Task requirements -> Some entries follow. Reproduce exactly the lines starting at the one with "Se 3.525 -4.198 9.288" and stopping after the one with "Se -0.613 -1.239 4.227".

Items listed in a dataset
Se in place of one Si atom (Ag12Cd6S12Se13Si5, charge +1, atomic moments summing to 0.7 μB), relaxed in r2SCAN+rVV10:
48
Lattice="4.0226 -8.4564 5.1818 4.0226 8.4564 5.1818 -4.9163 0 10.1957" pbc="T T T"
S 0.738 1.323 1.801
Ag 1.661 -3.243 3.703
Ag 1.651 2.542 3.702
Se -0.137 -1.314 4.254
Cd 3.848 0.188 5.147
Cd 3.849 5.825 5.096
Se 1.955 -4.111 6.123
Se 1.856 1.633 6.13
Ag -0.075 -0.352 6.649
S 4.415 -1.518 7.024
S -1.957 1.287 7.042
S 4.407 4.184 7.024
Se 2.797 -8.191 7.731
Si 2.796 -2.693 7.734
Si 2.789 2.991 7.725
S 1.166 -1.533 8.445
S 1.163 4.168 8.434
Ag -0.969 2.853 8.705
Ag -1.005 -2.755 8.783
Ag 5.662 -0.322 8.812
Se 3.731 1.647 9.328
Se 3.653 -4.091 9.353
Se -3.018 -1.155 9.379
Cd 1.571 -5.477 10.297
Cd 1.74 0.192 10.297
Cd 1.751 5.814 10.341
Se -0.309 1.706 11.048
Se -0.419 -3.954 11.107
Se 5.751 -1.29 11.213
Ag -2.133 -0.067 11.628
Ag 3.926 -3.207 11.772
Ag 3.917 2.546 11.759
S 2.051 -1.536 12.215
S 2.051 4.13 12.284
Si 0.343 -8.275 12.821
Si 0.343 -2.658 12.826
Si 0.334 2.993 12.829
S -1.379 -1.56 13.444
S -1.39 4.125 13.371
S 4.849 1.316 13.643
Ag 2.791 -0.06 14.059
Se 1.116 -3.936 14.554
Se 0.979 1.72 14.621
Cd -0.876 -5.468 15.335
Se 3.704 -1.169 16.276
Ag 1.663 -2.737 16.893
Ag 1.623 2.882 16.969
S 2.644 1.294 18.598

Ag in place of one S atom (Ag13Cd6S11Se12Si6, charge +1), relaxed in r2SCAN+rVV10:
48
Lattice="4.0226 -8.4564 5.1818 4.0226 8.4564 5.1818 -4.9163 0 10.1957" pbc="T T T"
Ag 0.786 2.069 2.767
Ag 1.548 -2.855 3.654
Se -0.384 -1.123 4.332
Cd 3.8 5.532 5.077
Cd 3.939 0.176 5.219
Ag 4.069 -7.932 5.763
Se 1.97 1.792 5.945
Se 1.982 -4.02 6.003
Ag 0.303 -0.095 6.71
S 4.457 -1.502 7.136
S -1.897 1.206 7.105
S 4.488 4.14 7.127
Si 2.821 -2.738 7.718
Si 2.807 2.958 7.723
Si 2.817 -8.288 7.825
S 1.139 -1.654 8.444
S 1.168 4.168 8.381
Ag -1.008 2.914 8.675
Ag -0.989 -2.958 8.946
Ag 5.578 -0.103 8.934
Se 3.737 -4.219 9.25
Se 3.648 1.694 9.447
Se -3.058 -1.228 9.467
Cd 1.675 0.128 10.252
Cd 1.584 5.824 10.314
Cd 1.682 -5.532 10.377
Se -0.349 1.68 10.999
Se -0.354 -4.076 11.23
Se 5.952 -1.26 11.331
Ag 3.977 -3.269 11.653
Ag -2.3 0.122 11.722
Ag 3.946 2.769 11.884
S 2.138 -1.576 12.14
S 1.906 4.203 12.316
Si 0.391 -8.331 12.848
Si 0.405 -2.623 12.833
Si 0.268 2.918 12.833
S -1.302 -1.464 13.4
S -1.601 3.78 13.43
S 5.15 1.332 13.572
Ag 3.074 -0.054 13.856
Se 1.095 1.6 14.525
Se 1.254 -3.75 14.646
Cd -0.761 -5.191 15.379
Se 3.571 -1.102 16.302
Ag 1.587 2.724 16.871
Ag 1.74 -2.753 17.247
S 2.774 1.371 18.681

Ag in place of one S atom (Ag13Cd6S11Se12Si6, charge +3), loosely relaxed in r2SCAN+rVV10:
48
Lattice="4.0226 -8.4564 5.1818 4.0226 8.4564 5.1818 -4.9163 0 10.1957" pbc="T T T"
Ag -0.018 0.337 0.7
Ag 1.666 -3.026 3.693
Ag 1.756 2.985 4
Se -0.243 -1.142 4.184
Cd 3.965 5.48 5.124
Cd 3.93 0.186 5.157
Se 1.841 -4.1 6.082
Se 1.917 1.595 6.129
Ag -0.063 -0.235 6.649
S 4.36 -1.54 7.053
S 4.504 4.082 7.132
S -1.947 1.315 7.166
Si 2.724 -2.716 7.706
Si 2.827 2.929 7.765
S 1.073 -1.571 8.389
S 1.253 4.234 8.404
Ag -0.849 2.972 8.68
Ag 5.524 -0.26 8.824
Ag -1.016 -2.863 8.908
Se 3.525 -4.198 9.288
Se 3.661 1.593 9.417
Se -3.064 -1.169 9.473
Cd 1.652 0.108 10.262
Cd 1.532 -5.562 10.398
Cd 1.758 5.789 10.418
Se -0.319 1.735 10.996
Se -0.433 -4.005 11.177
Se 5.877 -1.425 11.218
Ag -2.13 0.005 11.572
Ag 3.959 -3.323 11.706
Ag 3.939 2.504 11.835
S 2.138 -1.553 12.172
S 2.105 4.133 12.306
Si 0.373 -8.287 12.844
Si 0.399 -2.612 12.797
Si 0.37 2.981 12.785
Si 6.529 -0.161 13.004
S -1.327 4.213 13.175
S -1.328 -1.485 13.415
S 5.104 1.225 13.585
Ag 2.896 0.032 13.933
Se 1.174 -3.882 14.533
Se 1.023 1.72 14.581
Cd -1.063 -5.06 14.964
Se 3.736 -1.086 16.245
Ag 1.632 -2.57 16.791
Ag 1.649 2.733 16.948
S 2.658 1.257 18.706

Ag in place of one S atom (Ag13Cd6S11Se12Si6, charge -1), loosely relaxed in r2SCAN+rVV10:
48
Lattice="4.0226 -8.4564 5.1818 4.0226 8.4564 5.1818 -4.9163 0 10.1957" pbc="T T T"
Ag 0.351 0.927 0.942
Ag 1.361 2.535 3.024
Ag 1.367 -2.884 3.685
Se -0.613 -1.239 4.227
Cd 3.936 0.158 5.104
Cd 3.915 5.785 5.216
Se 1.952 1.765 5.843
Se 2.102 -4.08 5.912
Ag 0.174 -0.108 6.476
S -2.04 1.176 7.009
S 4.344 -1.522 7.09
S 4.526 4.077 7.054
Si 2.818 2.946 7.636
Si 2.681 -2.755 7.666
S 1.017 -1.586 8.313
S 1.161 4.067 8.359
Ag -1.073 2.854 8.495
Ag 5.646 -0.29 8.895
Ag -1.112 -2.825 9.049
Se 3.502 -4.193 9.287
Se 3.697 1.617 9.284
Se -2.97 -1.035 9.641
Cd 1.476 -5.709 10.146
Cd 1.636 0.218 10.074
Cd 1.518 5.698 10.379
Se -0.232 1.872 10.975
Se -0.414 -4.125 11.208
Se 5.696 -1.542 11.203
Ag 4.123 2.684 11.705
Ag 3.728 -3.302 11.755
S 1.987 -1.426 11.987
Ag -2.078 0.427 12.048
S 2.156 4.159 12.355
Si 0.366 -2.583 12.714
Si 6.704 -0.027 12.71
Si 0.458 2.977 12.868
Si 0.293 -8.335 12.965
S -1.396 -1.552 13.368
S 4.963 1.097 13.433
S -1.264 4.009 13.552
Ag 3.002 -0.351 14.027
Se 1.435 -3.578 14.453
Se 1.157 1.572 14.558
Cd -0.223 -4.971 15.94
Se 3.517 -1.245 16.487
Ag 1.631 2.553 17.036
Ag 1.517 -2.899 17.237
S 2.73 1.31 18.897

Reply to the exercise ->
Se 3.525 -4.198 9.288
Se 3.661 1.593 9.417
Se -3.064 -1.169 9.473
Cd 1.652 0.108 10.262
Cd 1.532 -5.562 10.398
Cd 1.758 5.789 10.418
Se -0.319 1.735 10.996
Se -0.433 -4.005 11.177
Se 5.877 -1.425 11.218
Ag -2.13 0.005 11.572
Ag 3.959 -3.323 11.706
Ag 3.939 2.504 11.835
S 2.138 -1.553 12.172
S 2.105 4.133 12.306
Si 0.373 -8.287 12.844
Si 0.399 -2.612 12.797
Si 0.37 2.981 12.785
Si 6.529 -0.161 13.004
S -1.327 4.213 13.175
S -1.328 -1.485 13.415
S 5.104 1.225 13.585
Ag 2.896 0.032 13.933
Se 1.174 -3.882 14.533
Se 1.023 1.72 14.581
Cd -1.063 -5.06 14.964
Se 3.736 -1.086 16.245
Ag 1.632 -2.57 16.791
Ag 1.649 2.733 16.948
S 2.658 1.257 18.706

Ag in place of one S atom (Ag13Cd6S11Se12Si6, charge -1), loosely relaxed in r2SCAN+rVV10:
48
Lattice="4.0226 -8.4564 5.1818 4.0226 8.4564 5.1818 -4.9163 0 10.1957" pbc="T T T"
Ag 0.351 0.927 0.942
Ag 1.361 2.535 3.024
Ag 1.367 -2.884 3.685
Se -0.613 -1.239 4.227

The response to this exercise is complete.